What you need to do »
Which lines in the records below hold the word "moved"? Copy each of them.

Material provided »
V9 0.00495 -0.01076 0.00013
V10 0.00329 -0.00606 -0.00079
V11 -0.00089 0.00185 -0.00152
V12 0.00626 0.00449 -0.00019
Ag1 0.00069 0.00139 -0.00084
Ag2 -0.00296 0.00405 0.00168
Au1 0.00172 0.00047 0.00242
Au2 -0.00892 0.11013 0.11805
Au3 -0.00055 -0.00017 -0.00111
Au4 -0.00077 -0.00099 0.00047
Au5 -0.00061 0.00038 -0.00033
Au6 0.00155 0.00003 0.00258
Au7 -0.00132 -0.00098 -0.00084
Au8 -0.00136 -0.00364 0.00026
Au9 0.00187 0.00056 -0.00088

O11 moved by -0.00007 -0.00543 -0.01398
O1 0.00136 0.00011 -0.00100
O2 -0.00041 0.00046 0.00076
O3 -0.00584 -0.00083 -0.00109
O4 0.00072 0.00254 -0.00318
O5 -0.00511 0.00124 0.00108
O6 -0.00162 0.00277 -0.00300
O7 -0.00463 0.01758 -0.00561
O8 0.00555 -0.00855 -0.00281
O9 -0.00096 0.00152 -0.00191
O10 -0.00073 -0.00698 -0.00809
O11 0.09667 0.16396 0.19302
O12 -0.00214 -0.00418 -0.00450
O13 0.00215 0.00595 0.00400
O14 0.00003 0.00010 -0.00375
O15 -0.00290 0.01150 0.01312
O16 0.00061 0.00211 -0.00173
O17 -0.00129 -0.00053 0.00046
O18 0.00697 -0.00064 -0.00426
O19 -0.00043 -0.00053 0.00023
O20 0.00065 0.00094 0.00048
O21 -0.00120 -0.00850 0.01968
O22 -0.00127 -0.00422 -0.00425
O23 0.00997 0.00458 0.00194
O24 -0.03096 -0.01033 -0.01097
O25 -0.00217 0.01833 0.01266
O26 -0.00464 -0.00346 0.00008
O27 0.00113 -0.00171 -0.00162
O28 0.00329 -0.00384 0.00045
O29 -0.00185 -0.00081 -0.00059
O30 0.00532 -0.00535 0.00326
O31 -0.00158 0.00067 -0.00129
O32 0.00431 -0.00134 -0.00075
O33 -0.00113 -0.00061 0.00147
O34 0.00019 -0.00416 -0.00550
O35 0.00303 0.00025 0.00111
O36 0.00392 -0.01319 -0.01135
K1 -0.00304 0.00170 0.00128
V1 -0.00183 -0.00312 0.00191
V2 -0.01453 0.00498 0.00137
V3 0.00740 0.00197 0.01519
V4 -0.06228 -0.04174 -0.06635
V5 -0.00626 -0.00751 0.00384
V6 0.00491 -0.00152 0.00306
V7 0.00423 0.01023 -0.00030
V8 -0.01044 0.00844 0.00669
V9 0.00193 -0.01054 -0.01539
V10 -0.00431 -0.00708 -0.01450
V11 -0.00127 0.00287 0.00528
V12 0.00678 0.00317 0.00587
Ag1 0.00089 0.00204 -0.00218
Ag2 -0.00335 0.00254 -0.00103
Au1 -0.00237 -0.00144 -0.00024
Au2 0.00850 -0.11966 -0.12587
Au3 -0.00029 0.00020 0.00029
Au4 0.00013 -0.00104 0.00062
Au5 -0.00075 0.00050 0.00122
Au6 0.00014 0.00083 -0.00133
Au7 -0.00132 0.00076 0.00168
Au8 -0.00002 -0.00235 0.00140
Au9 0.00215 0.00093 0.00094

O12 moved by 0.01500 0.00001 0.00000
O1 0.00121 0.00122 0.00036
O2 0.00212 0.00299 -0.00158
O3 -0.00632 -0.00126 -0.00125
O4 -0.00160 0.00021 -0.00031
O5 -0.00396 0.00028 0.00067
O6 0.00112 0.00044 0.00119
O7 0.00169 0.00027 -0.00045
O8 0.00191 -0.00030 -0.00027
O9 -0.00448 -0.00528 -0.00145
O10 -0.00007 -0.00539 -0.00746
O11 0.00078 -0.00089 -0.00057
O12 -0.05588 0.00812 0.00711
O13 0.00189 0.00234 0.00236
O14 0.00076 -0.00301 0.00262
O15 -0.00147 0.00799 0.00886
O16 0.00152 0.00305 -0.00168
O17 0.00058 -0.00066 -0.00067
O18 0.00000 -0.00052 0.00006
O19 -0.00058 0.00112 -0.00109
O20 0.01473 -0.00083 -0.00026
O21 0.00037 0.00066 -0.00132
O22 -0.00031 -0.00197 -0.00345
O23 0.01098 0.00561 0.00318
O24 -0.00280 -0.00101 -0.00026
O25 -0.00083 0.01261 0.01185
O26 -0.00727 -0.00319 -0.00172
O27 -0.00867 -0.00097 -0.00084
O28 0.00277 -0.00022 -0.00237
O29 -0.00200 -0.00089 0.00010
O30 0.00326 -0.00281 0.00031
O31 -0.00290 -0.00386 -0.00521
O32 0.00787 -0.00030 -0.00066
O33 -0.00119 -0.00087 0.00244
O34 0.00074 -0.00356 -0.00268
O35 -0.00223 0.02128 0.02149
O36 0.00385 -0.01145 -0.00997
K1 -0.00194 -0.00030 0.00003
V1 -0.00412 -0.00299 -0.00241
V2 -0.00231 0.00267 -0.00063
V3 0.00360 0.00538 0.00970
V4 -0.00002 0.00198 0.00071
V5 -0.00460 -0.00193 -0.00226
V6 -0.00095 -0.00028 0.00123
V7 -0.00161 0.00184 0.00329
V8 -0.01143 0.00566 0.00460
V9 0.00378 -0.01089 -0.00796
V10 0.00021 -0.00649 -0.00806
V11 -0.00204 0.00455 0.00088
V12 0.05149 -0.02036 -0.01921
Ag1 0.00067 0.00169 -0.00144
Ag2 -0.00295 0.00329 0.00022
Au1 -0.00025 -0.00054 0.00100
Au2 0.00000 0.00010 0.00035
Au3 0.01463 0.00233 0.00213
Au4 -0.00035 -0.00048 0.00060
Au5 0.00282 0.00015 0.00028
Au6 0.00094 0.00032 0.00002
Au7 -0.00127 0.00012 0.00106
Au8 -0.00194 -0.00489 -0.00097
Au9 0.00205 0.00005 -0.00022

O12 moved by -0.01500 -0.00001 0.00000
O1 0.00114 0.00029 -0.00037
O2 -0.00255 -0.00215 0.00358
O3 -0.00508 0.00132 0.00128
O4 -0.00198 -0.00035 0.00013
O5 -0.00434 0.00017 0.00122
O6 -0.00261 0.00302 -0.00387
O7 0.00270 -0.00082 0.00050
O8 0.00065 0.00007 -0.00014
O9 -0.00007 0.00418 0.00275
O10 -0.00075 -0.00683 -0.00563
O11 0.00102 -0.00082 -0.00075
O12 0.05237 -0.01698 -0.01554
O13 0.00212 0.00161 0.00181
O14 -0.00385 0.00129 -0.00274
O15 -0.00125 0.00778 0.00867
O16 -0.00259 -0.00196 0.00153
O17 -0.00004 -0.00030 -0.00017
O18 -0.00055 0.00013 -0.00031
O19 -0.00175 0.00212 -0.00260
O20 -0.01434 0.00300 0.00290
O21 0.00019 0.00054 -0.00122
O22 -0.00047 -0.00210 -0.00377
O23 0.00893 0.00368 0.00146
O24 -0.00277 -0.00107 -0.00064
O25 -0.00068 0.01249 0.01130
O26 -0.00721 -0.00312 -0.00172
O27 0.00935 0.00145 0.00160
O28 0.00323 0.00025 -0.00274
O29 -0.00343 0.00013 0.00049
O30 0.00372 -0.00332 0.00068
O31 0.00148 0.00316 0.00562
O32 0.00844 -0.00200 -0.00204
O33 -0.00115 -0.00076 0.00214
O34 0.00027 -0.00211 -0.00358
O35 0.00950 -0.02119 -0.01888
O36 0.00439 -0.01261 -0.01110
K1 -0.00197 -0.00101 -0.00051
V1 0.00222 -0.00138 -0.00046
V2 -0.00044 0.00271 -0.00148
V3 0.00286 0.00657 0.00500
V4 -0.00053 0.00284 0.00076
V5 0.00166 -0.00015 -0.00158
V6 0.01229 -0.00141 -0.00052
V7 -0.00034 0.00144 0.00407
V8 -0.00926 0.00729 0.00748
V9 0.00314 -0.01047 -0.00728
V10 -0.00112 -0.00669 -0.00736
V11 -0.00002 0.00014 0.00301
V12 -0.03949 0.03106 0.02777
Ag1 0.00091 0.00174 -0.00159
Ag2 -0.00335 0.00331 0.00041
Au1 -0.00038 -0.00042 0.00119
Au2 -0.00006 0.00005 0.00033
Au3 -0.01555 -0.00360 -0.00418
Au4 -0.00027 -0.00153 0.00044
Au5 -0.00415 0.00078 0.00066
Au6 0.00073 0.00056 0.00125
Au7 -0.00136 -0.00038 -0.00017
Au8 0.00044 -0.00112 0.00265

Result of the exercise »
O11 moved by -0.00007 -0.00543 -0.01398
O12 moved by 0.01500 0.00001 0.00000
O12 moved by -0.01500 -0.00001 0.00000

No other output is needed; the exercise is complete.